#### WHAT IS REQUIRED:
Output must match the records, character for character.

#### EXTRACTED MATERIAL:
———
Within HSE06 ΔSCF on r2SCAN geometries, a Zn atom (neighbours O at 1.92, 1.97 and 2.00 Å; H at 1.65 Å; nearest metal Zn at 2.78 Å; 1.65 Å from the defect) at an O vacancy holding two H (charge 0; as two H on metals; the missing O was bonded to 1 Ga and 2 Zn; nearest metals Ga at 1.8 Å, Zn at 2.0 Å, Zn at 2.8 Å, In at 2.9 Å and Ga at 3.7 Å) in amorphous InGaZnO4 of low density (4.75 g/cm³) (remark: not checked against measurements; a learned potential made the glass) is found to have a core-level Zn 2p binding-energy shift (relative to its element's mean in the defect-free film) of 0.16 eV.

Within r2SCAN+rVV10, triclinic C8H6Br4 (No. 2) is found to have a B/G ratio of 2.13, a longitudinal elastic wave velocity (vl) of 2.61 km/s, a transverse elastic wave velocity vt of 1.40 km/s, an average sound velocity of 1.57 km/s, a Debye temperature θD of 193 K and a κph,min of 0.51 W/mK.
monoclinic Ca2AgBiSe4 (No. 10) was studied in r2SCAN+rVV10, where its B/G ratio equals 2.08, its longitudinal elastic wave velocity (vl) equals 4.06 km/s, its transverse elastic wave velocity vt equals 2.20 km/s, its average sound velocity equals 2.45 km/s, its Debye temperature θD equals 248 K and its κph,min equals 0.54 W/mK.
Hf4Co2IrCu (R-3m) was studied in r²SCAN (remark: metallic, and in good metals electrons carry most of the heat), where its B/G ratio equals 2.20, its longitudinal elastic wave velocity (vl) equals 4.39 km/s, its transverse elastic wave velocity vt equals 2.34 km/s, its average sound velocity equals 2.61 km/s, its Debye temperature θD equals 305 K and its κph,min equals 0.78 W/mK.
Within r²SCAN, LaYPd4Ga2 (P-6m2) (remark: metallic, and in good metals electrons carry most of the heat) is found to have a B/G ratio of 3.03, a longitudinal elastic wave velocity (vl) of 4.20 km/s, a transverse elastic wave velocity vt of 2.01 km/s, an average sound velocity of 2.26 km/s, a Debye temperature θD of 250 K and a κph,min of 0.63 W/mK.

{"compound": "trigonal Ca3STe2", "space_group": "P-3m1, No. 164", "method": "GGA-PBEsol", "formation energy [eV/atom]": -1.80}
{"compound": "tetragonal Li2GaBSe4", "space_group": "I-4, No. 82", "method": "SCAN+rVV10", "remark": "doubtful: it includes the strain energy of another functional's geometry", "formation energy [eV/atom]": -0.83}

Calculated properties

compound & symmetry & theory & result \\
\hline
BaZr2F10 & C2/c & PBE0 & net spin moment 0.00 Bohr magnetons per atom \\
PbHgF4 & I4_1/amd & HSE & computed electronic band gap 3.98 eV \\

Computed values

When Rh₅Sc₂B₂As (space group No. 127) is calculated with r2SCAN, the As 4s electron count per atom (filled states) is 1.6, the centre of gravity of the occupied As 4s states with respect to the Fermi energy is -12.41 eV, the As 4p electron count per atom (filled states) is 3.5 and the centre of gravity of the occupied As 4p states with respect to the Fermi energy is -5.06 eV.

When calcium iridium carbide (Ca₃IrC₄) (space group No. 12) is calculated with r2SCAN, the Ir 5d electron count per atom (filled states) is 8.2, the centre of gravity of the occupied Ir 5d states with respect to the Fermi energy is -2.80 eV, the C 2p electron count per atom (filled states) is 3.4 and the centre of gravity of the occupied C 2p states with respect to the Fermi energy is -5.13 eV.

Computed values

Crystal  Space group  Case  Theory  Remark  Defect formation energy [eV]
Ga4Al2N5P  Cm  neutral vacant gallium site (site 3 of 4), pure-element reservoirs, 36-atom supercell  r²SCAN+D4  -  4.9
Al3B2As5  Cm  neutral vacant arsenic site (next to 1 B), pure-element reservoirs, 30-atom supercell  vdW-DF-cx  doubtful: it includes the strain energy of another functional's geometry  3.0
V2Ru3Ir3  Pm  neutral vacant iridium site (site 1 of 3), pure-element reservoirs, 32-atom supercell  DFT-PBEsol  -  3.2
YMnCo4  F-43m  neutral yttrium antisite on the manganese site, pure-element reservoirs, 24-atom supercell  r²SCAN+rVV10  -  0.2
Y3PtAuAgIn3  P3  neutral native platinum interstitial, pure-element reservoirs, 27-atom supercell  PET-OMAD-S (machine-learned potential)  -  1.1
CaPdIn4  P21/m  neutral vacant indium site (next to 6 In), pure-element reservoirs, 24-atom supercell  PET-MAD-S 1.6 (machine-learned potential)  -  1.0
Hf3ZrRu4  Pmmm  neutral H interstitial, 32-atom cell, from the pure elements  OFR2  doubtful: it includes the strain energy of another functional's geometry  0.2
Hf5TiN6  R32  neutral vacant hafnium site (site 2 of 2), pure-element reservoirs, 48-atom supercell  DFT-r2SCAN  doubtful  4.0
MgNiPdO4 [Imma], calculated at 600 K
functional: r2SCAN+U
frequency below which heat is carried (50%): 68 cm-1
frequency below which heat is carried (90%): 175 cm-1

In2TeS2 [I4_1md]
functional: r2SCAN+rVV10
highest phonon frequency: 349 cm-1
mean phonon frequency: 166 cm-1
Debye temperature of the mean phonon frequency: 319 K
widest phonon gap: 48 cm-1
zero point energy: 31.0 meV/atom
isochoric specific heat at 298 K: 0.275 J/(g K)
———
#### WRITTEN REPLY:
Within HSE06 ΔSCF on r2SCAN geometries, a Zn atom (neighbours O at 1.92, 1.97 and 2.00 Å; H at 1.65 Å; nearest metal Zn at 2.78 Å; 1.65 Å from the defect) at an O vacancy holding two H (charge 0; as two H on metals; the missing O was bonded to 1 Ga and 2 Zn; nearest metals Ga at 1.8 Å, Zn at 2.0 Å, Zn at 2.8 Å, In at 2.9 Å and Ga at 3.7 Å) in amorphous InGaZnO4 of low density (4.75 g/cm³) (remark: not checked against measurements; a learned potential made the glass) is found to have a core-level Zn 2p binding-energy shift (relative to its element's mean in the defect-free film) of 0.16 eV.

Within r2SCAN+rVV10, triclinic C8H6Br4 (No. 2) is found to have a B/G ratio of 2.13, a longitudinal elastic wave velocity (vl) of 2.61 km/s, a transverse elastic wave velocity vt of 1.40 km/s, an average sound velocity of 1.57 km/s, a Debye temperature θD of 193 K and a κph,min of 0.51 W/mK.
monoclinic Ca2AgBiSe4 (No. 10) was studied in r2SCAN+rVV10, where its B/G ratio equals 2.08, its longitudinal elastic wave velocity (vl) equals 4.06 km/s, its transverse elastic wave velocity vt equals 2.20 km/s, its average sound velocity equals 2.45 km/s, its Debye temperature θD equals 248 K and its κph,min equals 0.54 W/mK.
Hf4Co2IrCu (R-3m) was studied in r²SCAN (remark: metallic, and in good metals electrons carry most of the heat), where its B/G ratio equals 2.20, its longitudinal elastic wave velocity (vl) equals 4.39 km/s, its transverse elastic wave velocity vt equals 2.34 km/s, its average sound velocity equals 2.61 km/s, its Debye temperature θD equals 305 K and its κph,min equals 0.78 W/mK.
Within r²SCAN, LaYPd4Ga2 (P-6m2) (remark: metallic, and in good metals electrons carry most of the heat) is found to have a B/G ratio of 3.03, a longitudinal elastic wave velocity (vl) of 4.20 km/s, a transverse elastic wave velocity vt of 2.01 km/s, an average sound velocity of 2.26 km/s, a Debye temperature θD of 250 K and a κph,min of 0.63 W/mK.

{"compound": "trigonal Ca3STe2", "space_group": "P-3m1, No. 164", "method": "GGA-PBEsol", "formation energy [eV/atom]": -1.80}
{"compound": "tetragonal Li2GaBSe4", "space_group": "I-4, No. 82", "method": "SCAN+rVV10", "remark": "doubtful: it includes the strain energy of another functional's geometry", "formation energy [eV/atom]": -0.83}

Calculated properties

compound & symmetry & theory & result \\
\hline
BaZr2F10 & C2/c & PBE0 & net spin moment 0.00 Bohr magnetons per atom \\
PbHgF4 & I4_1/amd & HSE & computed electronic band gap 3.98 eV \\

Computed values

When Rh₅Sc₂B₂As (space group No. 127) is calculated with r2SCAN, the As 4s electron count per atom (filled states) is 1.6, the centre of gravity of the occupied As 4s states with respect to the Fermi energy is -12.41 eV, the As 4p electron count per atom (filled states) is 3.5 and the centre of gravity of the occupied As 4p states with respect to the Fermi energy is -5.06 eV.

When calcium iridium carbide (Ca₃IrC₄) (space group No. 12) is calculated with r2SCAN, the Ir 5d electron count per atom (filled states) is 8.2, the centre of gravity of the occupied Ir 5d states with respect to the Fermi energy is -2.80 eV, the C 2p electron count per atom (filled states) is 3.4 and the centre of gravity of the occupied C 2p states with respect to the Fermi energy is -5.13 eV.

Computed values

Crystal  Space group  Case  Theory  Remark  Defect formation energy [eV]
Ga4Al2N5P  Cm  neutral vacant gallium site (site 3 of 4), pure-element reservoirs, 36-atom supercell  r²SCAN+D4  -  4.9
Al3B2As5  Cm  neutral vacant arsenic site (next to 1 B), pure-element reservoirs, 30-atom supercell  vdW-DF-cx  doubtful: it includes the strain energy of another functional's geometry  3.0
V2Ru3Ir3  Pm  neutral vacant iridium site (site 1 of 3), pure-element reservoirs, 32-atom supercell  DFT-PBEsol  -  3.2
YMnCo4  F-43m  neutral yttrium antisite on the manganese site, pure-element reservoirs, 24-atom supercell  r²SCAN+rVV10  -  0.2
Y3PtAuAgIn3  P3  neutral native platinum interstitial, pure-element reservoirs, 27-atom supercell  PET-OMAD-S (machine-learned potential)  -  1.1
CaPdIn4  P21/m  neutral vacant indium site (next to 6 In), pure-element reservoirs, 24-atom supercell  PET-MAD-S 1.6 (machine-learned potential)  -  1.0
Hf3ZrRu4  Pmmm  neutral H interstitial, 32-atom cell, from the pure elements  OFR2  doubtful: it includes the strain energy of another functional's geometry  0.2
Hf5TiN6  R32  neutral vacant hafnium site (site 2 of 2), pure-element reservoirs, 48-atom supercell  DFT-r2SCAN  doubtful  4.0
MgNiPdO4 [Imma], calculated at 600 K
functional: r2SCAN+U
frequency below which heat is carried (50%): 68 cm-1
frequency below which heat is carried (90%): 175 cm-1

In2TeS2 [I4_1md]
functional: r2SCAN+rVV10
highest phonon frequency: 349 cm-1
mean phonon frequency: 166 cm-1
Debye temperature of the mean phonon frequency: 319 K
widest phonon gap: 48 cm-1
zero point energy: 31.0 meV/atom
isochoric specific heat at 298 K: 0.275 J/(g K)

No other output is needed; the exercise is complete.